* Work order: Work out how many lines of the data contain "density" and reply with that number alone.

*** Opening of Exercise inputs ***

Simulation summary

We ran r2SCAN+rVV10 on Cs2KPaSe4 [P2/m] and found that its distance to the next valence band is 0.26 eV.

We ran r2SCAN+rVV10 on C7H16AgB11N4 [P-1] and found that its distance to the next valence band is 0.00 eV.

We ran r2SCAN meta-GGA on monoclinic RbHB$_{2}$P$_{2}$O$_{9}$ [P2$_{1}$/c] and found that its distance to the next valence band is 0.00 eV.

When monoclinic YS$_{2}$ [C2/m] is calculated with r2SCAN meta-GGA, the distance to the next valence band is 0.00 eV.

When monoclinic TlLuGeS$_{3}$ [P2$_{1}$/m] is calculated with r2SCAN+rVV10, the distance to the next valence band is 0.64 eV.

We ran r2SCAN meta-GGA on trigonal Na$_{2}$GePoO$_{6}$ [P$\bar{3}$1c] and found that its distance to the next valence band is 0.00 eV.

We ran r2SCAN+rVV10 on K4Ge(P2S6)2 [C2/c] and found that its distance to the next valence band is 0.00 eV.

We ran r2SCAN+rVV10 on orthorhombic Rb$_{2}$AgVS$_{4}$ [Fddd] and found that its distance to the next valence band is 0.00 eV.

We ran r2SCAN meta-GGA on tetragonal Mg$_{4}$P$_{2}$O [I4/mmm] and found that its distance to the next valence band is 0.04 eV.

When Cs3KBi2O5 [Cm] is calculated with r2SCAN+rVV10, the distance to the next valence band is 0.10 eV.

When Na3Dy3HfS8 [R-3m] is calculated with r2SCAN meta-GGA, the distance to the next valence band is 0.00 eV.

We ran r2SCAN+rVV10 on monoclinic SrSb$_{2}$S$_{4}$ [P2$_{1}$/c] and found that its distance to the next valence band is 0.00 eV.

When monoclinic Bi$_{3}$TiTaO$_{9}$ [P2$_{1}$] is calculated with r2SCAN meta-GGA, the distance to the next valence band is 0.17 eV.

When tetragonal PrBiCu$_{2}$O$_{2}$S$_{2}$ [P4mm] is calculated with r2SCAN meta-GGA, the distance to the next valence band is 0.00 eV.

We ran r2SCAN meta-GGA on Li4Zn(NH2)6 [C2221] and found that its distance to the next valence band is 0.00 eV.

We ran r2SCAN meta-GGA on rhombohedral Li$_{4}$Ta$_{3}$NbO$_{12}$ [R3] and found that its distance to the next valence band is 0.00 eV.

When tetragonal RbScSe$_{4}$ [P4/nbm] is calculated with r2SCAN+rVV10, the distance to the next valence band is 0.87 eV.

We ran r2SCAN meta-GGA on monoclinic Dy$_{2}$Hf$_{2}$Mo$_{7}$O$_{28}$ [C2/c] and found that its distance to the next valence band is 0.00 eV.

We ran r2SCAN meta-GGA on AuAlS2 [Cc] and found that its distance to the next valence band is 1.18 eV.

We ran r2SCAN meta-GGA on cubic BAs and found that its distance to the next valence band is 0.00 eV.

When chalcopyrite InAlAs$_{2}$ is calculated with r2SCAN+rVV10, the distance to the next valence band is 0.00 eV.

When tetragonal TlAgCaF$_{6}$ [P4$_{2}$nm] is calculated with r2SCAN meta-GGA, the distance to the next valence band is 0.00 eV.

When Sr2TeS [R-3m] is calculated with r2SCAN+rVV10, the distance to the next valence band is 0.00 eV.

When Zn2SiO4 [Pbca] is calculated with r2SCAN meta-GGA, the distance to the next valence band is 0.00 eV.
formula & space group & case & theory & remark & result \\
\hline
Ba$_2$Sb & Fm$\bar{3}$m & - & HSE06 & - & density of states within about 0.2 eV of the Fermi energy 0.491 states/eV per atom; average v$_F$ 5.214 10⁵ m/s \\
LiZrSe$_2$ & P$\bar{3}$m1 & - & HSE06 & - & density of states within about 0.4 eV of the Fermi energy 0.337 states/eV per atom \\
CdInGaSe$_2$Te$_2$ & C2 & - & HSE06 & - & atomic volume 32 Å3/atom \\
Sc$_2$ZnGa & Fm$\bar{3}$m & - & r2SCAN & - & density of states within about 0.2 eV of the Fermi energy 0.611 states/eV per atom; average v$_F$ 3.501 10⁵ m/s \\
Zn4Mg2Se4TeS & Cm & - & HSE06 & - & atomic volume 25 Å3/atom \\
Ti2PdAg & Fm-3m & on the lattice of Sc2PdAg & vdW-DF2 & - & net magnetic moment μ 0.6 μB/atom \\
TaRh$_3$ & P6$_3$/mmc & - & r2SCAN & - & formation energy from the elements -0.6 eV per atom \\
ZnGaPO & Pca2$_1$ & - & HSE06 & - & B$_0$ 99 GPa \\
Sc3As2S & P-3m1 & +3.6% biaxial strain in the (0001) plane & HSE06 & - & calculated energy gap 0.0 eV \\
Mg2HfZrN4 & P2/m & - & r2SCAN & - & atomic volume 11 Å3/atom \\
HfTiMnPd & P4mm & - & MS-PBEl & - & density of states within about 0.2 eV of the Fermi energy 0.626 states/eV per atom; average v$_F$ 4.113 10⁵ m/s \\
BeCuP & R$\bar{3}$m & - & r2SCAN & without LO-TO splitting & ω$_{max}$(Γ) 464 cm⁻¹ \\
Sc$_3$Sb$_2$ & R$\bar{3}$m & at the lattice parameters of Sc$_3$Bi$_2$ & HISS & - & density of states within about 0.2 eV of the Fermi energy 0.778 states/eV per atom \\
HfTiInAl & P4mm & - & WC+SOC & - & calculated energy gap 0.0 eV \\
Sc$_5$Ga$_3$N$_8$ & P4mm & - & optB88-vdW & - & calculated minimum vertical band gap 0.431 eV \\
MoIr & P4/mmm & - & LDA & - & lowest zone-center optical phonon frequency (negative if imaginary) 144.1 cm⁻¹ \\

Formula & System & Method & Remark & Result \\
\hline
polar orthorhombic (Pca21) HfO2 with La on 6.25% of the cation sites and compensating vacancies on 1.56% of the O sites & (001) film at +2% biaxial strain, one quasi-random Hf30La2O63 cell, single domain, axis 1 the long one and 3 along the polarization as counted from fluorite & PBEsol & not checked against measurements & stress-form piezoelectric constant (e33) -2.06 C m⁻²; stress-form piezoelectric constant (e31) -3.07 C m⁻²; stress-form piezoelectric constant (e32) -1.91 C m⁻²; stress-form piezoelectric constant (e15) -0.71 C m⁻²; stress-form piezoelectric constant (e24) 0.37 C m⁻² \\
wurtzite GaN with Mg on 16.7% of the cation sites and Zr on 16.7% of the cation sites & (0001) film at +2% biaxial strain, one quasi-random Ga32Mg8Zr8N48 cell, single domain & r2SCAN & not checked against measurements & stress-form piezoelectric constant (e33) 2.31 C m⁻²; stress-form piezoelectric constant (e31) -0.32 C m⁻²; stress-form piezoelectric constant (e15) -0.15 C m⁻²; e31,f piezoelectric coefficient of a substrate-clamped film -1.46 C m⁻² \\
Mg-Nb co-doped wurtzite GaN with 16.7% Mg and 8.33% Nb on the cation sites & 0 GPa, Ga36Mg8Nb4N48 quasirandom supercell, single configuration, one polar domain & r2SCAN & not checked against measurements & stress-form piezoelectric constant (e33) 1.00 C m⁻²; stress-form piezoelectric constant (e31) -0.37 C m⁻²; stress-form piezoelectric constant (e15) -0.24 C m⁻²; e31,f piezoelectric coefficient of a substrate-clamped film -0.69 C m⁻² \\
wurtzite GaN with Mg on 16.7% of the cation sites and Hf on 16.7% of the cation sites & (0001) film at +2% biaxial strain, one quasi-random Ga32Mg8Hf8N48 cell, single domain & r²SCAN+rVV10 & not checked against measurements & stress-form piezoelectric constant (e33) 2.34 C m⁻²; stress-form piezoelectric constant (e31) -0.38 C m⁻²; stress-form piezoelectric constant (e15) -0.16 C m⁻²; e31,f piezoelectric coefficient of a substrate-clamped film -1.58 C m⁻² \\
Al-substituted polar orthorhombic Hf0.75Zr0.25O2 with Al on 12.5% of cation sites and 3.12% of the O sites vacant to compensate it & fully relaxed (zero stress), one Hf21Zr7Al4O62 SQS realization, single ferroelectric domain, Voigt axes 1 ∥ long lattice vector and 3 ∥ P counted from fluorite & PBEsol & not checked against measurements & stress-form piezoelectric constant (e33) -2.28 C m⁻²; stress-form piezoelectric constant (e31) -1.97 C m⁻²; stress-form piezoelectric constant (e32) -1.53 C m⁻²; stress-form piezoelectric constant (e15) -0.19 C m⁻²; stress-form piezoelectric constant (e24) 0.60 C m⁻² \\
Y-doped wurtzite GaN with Y on 8.33% of cation sites & single-domain (0001) epitaxial film, -1% biaxial strain, alloy modeled by one Ga44Y4N48 SQS & LDA & not checked against measurements & stress-form piezoelectric constant (e33) 1.00 C m⁻²; stress-form piezoelectric constant (e31) -0.62 C m⁻²; stress-form piezoelectric constant (e15) -0.40 C m⁻²; e31,f piezoelectric coefficient of a substrate-clamped film -0.96 C m⁻² \\
wurtzite AlN with Mg on 12.5% of the cation sites and Zr on 12.5% of the cation sites, with the dopants filling whole columns along c & stress-free, Al36Mg6Zr6N48 cell, single domain & PBEsol & not checked against measurements & stress-form piezoelectric constant (e33) 2.09 C m⁻²; stress-form piezoelectric constant (e31) -0.75 C m⁻²; stress-form piezoelectric constant (e15) -0.31 C m⁻²; e31,f piezoelectric coefficient of a substrate-clamped film -1.65 C m⁻² \\
wurtzite ZnO with Cd on 25% of the cation sites & (0001) film at -1% biaxial strain, one quasi-random Zn36Cd12O48 cell, single domain & LDA & not checked against measurements; the gap is narrow, which makes responses unsure & stress-form piezoelectric constant (e33) 1.31 C m⁻²; stress-form piezoelectric constant (e31) -0.78 C m⁻²; stress-form piezoelectric constant (e15) -0.60 C m⁻²; e31,f piezoelectric coefficient of a substrate-clamped film -1.51 C m⁻² \\
La,Ta-codoped polar orthorhombic Hf0.5Zr0.5O2 (Pca2₁) with 6.25% La and 6.25% Ta on the cation sites & fully relaxed (zero stress), one Hf14Zr14La2Ta2O64 SQS realization, single ferroelectric domain, Voigt axes 1 ∥ long lattice vector and 3 ∥ P counted from fluorite & LDA & not checked against measurements & stress-form piezoelectric constant (e33) -1.78 C m⁻²; stress-form piezoelectric constant (e31) -1.38 C m⁻²; stress-form piezoelectric constant (e32) -1.47 C m⁻²; stress-form piezoelectric constant (e15) -0.17 C m⁻²; stress-form piezoelectric constant (e24) 0.79 C m⁻² \\
wurtzite AlN with Mg on 8.33% of the cation sites and Si on 8.33% of the cation sites & (0001) film at -1% biaxial strain, one quasi-random Al40Mg4Si4N48 cell, single domain & LDA & not checked against measurements & stress-form piezoelectric constant (e33) 1.44 C m⁻²; stress-form piezoelectric constant (e31) -0.71 C m⁻²; stress-form piezoelectric constant (e15) -0.44 C m⁻²; e31,f piezoelectric coefficient of a substrate-clamped film -1.14 C m⁻² \\
wurtzite AlN with Lu on 8.33% of the cation sites & (0001) film at +2% biaxial strain, one quasi-random Al44Lu4N48 cell, single domain & LDA & not checked against measurements & stress-form piezoelectric constant (e33) 2.35 C m⁻²; stress-form piezoelectric constant (e31) -0.63 C m⁻²; stress-form piezoelectric constant (e15) -0.21 C m⁻²; e31,f piezoelectric coefficient of a substrate-clamped film -1.68 C m⁻² \\
polar orthorhombic (Pca21) ZrO2 with Ce on 6.25% of the cation sites & (001) film at -1% biaxial strain, one quasi-random Zr30Ce2O64 cell, single domain, axis 1 the long one and 3 along the polarization as counted from fluorite & r2SCAN & not checked against measurements & stress-form piezoelectric constant (e33) -1.22 C m⁻²; stress-form piezoelectric constant (e31) -1.36 C m⁻²; stress-form piezoelectric constant (e32) -1.86 C m⁻²; stress-form piezoelectric constant (e15) -0.14 C m⁻²; stress-form piezoelectric constant (e24) 0.80 C m⁻² \\
polar orthorhombic (Pca21) HfO2 with La on 12.5% of the cation sites and Ta on 12.5% of the cation sites & stress-free, one quasi-random Hf24La4Ta4O64 cell, single domain, axis 1 the long one and 3 along the polarization as counted from fluorite & LDA & not checked against measurements & stress-form piezoelectric constant (e33) -2.29 C m⁻²; stress-form piezoelectric constant (e31) -1.64 C m⁻²; stress-form piezoelectric constant (e32) -1.25 C m⁻²; stress-form piezoelectric constant (e15) -0.19 C m⁻²; stress-form piezoelectric constant (e24) 0.85 C m⁻² \\
La-doped wurtzite GaN with La on 8.33% of cation sites & 0 GPa, Ga44La4N48 quasirandom supercell, single configuration, one polar domain & HSE06 & not checked against measurements & stress-form piezoelectric constant (e33) 0.90 C m⁻²; stress-form piezoelectric constant (e31) -0.46 C m⁻²; stress-form piezoelectric constant (e15) -0.35 C m⁻²; e31,f piezoelectric coefficient of a substrate-clamped film -0.73 C m⁻² \\
Ti-substituted Pca2₁ HfO2, 6.25% of cation sites & fully relaxed (zero stress), one Hf30Ti2O64 SQS realization, single ferroelectric domain, Voigt axes 1 ∥ long lattice vector and 3 ∥ P counted from fluorite & r²SCAN+rVV10 & not checked against measurements & stress-form piezoelectric constant (e33) -1.55 C m⁻²; stress-form piezoelectric constant (e31) -2.16 C m⁻²; stress-form piezoelectric constant (e32) -1.74 C m⁻²; stress-form piezoelectric constant (e15) -0.38 C m⁻²; stress-form piezoelectric constant (e24) 0.65 C m⁻² \\
Ti-substituted Pca2₁ HfO2, 12.5% of cation sites & single-domain (111) epitaxial film at -2% in-plane biaxial strain, single Hf28Ti4O64 SQS, 1 ∥ long axis, 3 ∥ polarization defined relative to the fluorite phase & r²SCAN+rVV10 & not checked against measurements & stress-form piezoelectric constant (e33) -1.77 C m⁻²; stress-form piezoelectric constant (e31) -1.67 C m⁻²; stress-form piezoelectric constant (e32) -1.79 C m⁻²; stress-form piezoelectric constant (e15) -0.26 C m⁻²; stress-form piezoelectric constant (e24) 0.81 C m⁻² \\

*** Close of Exercise inputs ***

* Answer for the task: 5